▶ **Try it**
Go through the data and copy each line where the word "permittivity" shows up.

*** Block opens ***

Predictions of a model fitted to DFT for real and hypothetical materials (not first-principles results)

A15 Nb3Te (110) contact to rhombohedral Ba2BiSbO6 (10-14) by ML-r²SCAN+rVV10 with HSE06 band edges (remark: this method failed a lab check) → electron barrier 0.72 eV
Ca2GdRuO6 (P21/c) by ML-r²SCAN and HSE06 → electronic permittivity 4.90
Sc3Cu2Zn7 (R-3m) by ML-r2SCAN → bulk modulus 101 GPa
Ti4ZnInN2 (P-6m2) by ML-r2SCAN → energy of formation -1.15 eV per atom
Os (0001) on top of Zr-terminated 211 MAX-structured Zr2SnC (0001) by ML-r²SCAN+rVV10 (remark: this method failed a lab check) → work of separation 5.34 J/m²
Rb12GaGe4TaSe18 (Cm) by ML-r²SCAN+rVV10 → estimated band gap 1.81 eV
Y2O2(O2) (P31m) by ML-r2SCAN → electronic permittivity by r2SCAN 3.89
In3RhF6 (01-12) surface (R-3), from the bulk band edges by ML-HSE06 → ionization potential 5.44 eV
HfO2 with a Ga3Ti metal gate by ML-r2SCAN (remark: a learned potential made the glass) → unrelaxed work of separation 1.18 J/m²
Li2BeI4 (112) surface (I-4) by ML-r²SCAN+rVV10 → ionization potential 6.53 eV
Sr2Mg2ZnPdAu4 (Immm) by ML-r2SCAN → energy of formation -0.63 eV per atom
BaCd2Te3 (010) surface (Cc) by ML-r2SCAN → ionization potential 5.21 eV
BiSbSe4 (P1) by ML-r²SCAN+rVV10 → energy of formation -0.26 eV per atom
Li4CP2O7·2H2O (P-4), V_O (q = 0) center, O-rich by ML-r²SCAN+rVV10 → defect formation energy 3.91 eV
interface of Zn0.625Mg0.375S0.5Te0.5 with MgS on a (001) MgS0.75Te0.25 substrate by ML-HSE06 with spin–orbit coupling (remark: this method failed a lab check) → hole barrier from the first layer into the second 1.74 eV
BaHgPb (C2/m) by ML-r2SCAN (remark: without LO-TO splitting) → top optical phonon 119 cm⁻¹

*** Block closes ***

▶ **Solution**
Ca2GdRuO6 (P21/c) by ML-r²SCAN and HSE06 → electronic permittivity 4.90
Y2O2(O2) (P31m) by ML-r2SCAN → electronic permittivity by r2SCAN 3.89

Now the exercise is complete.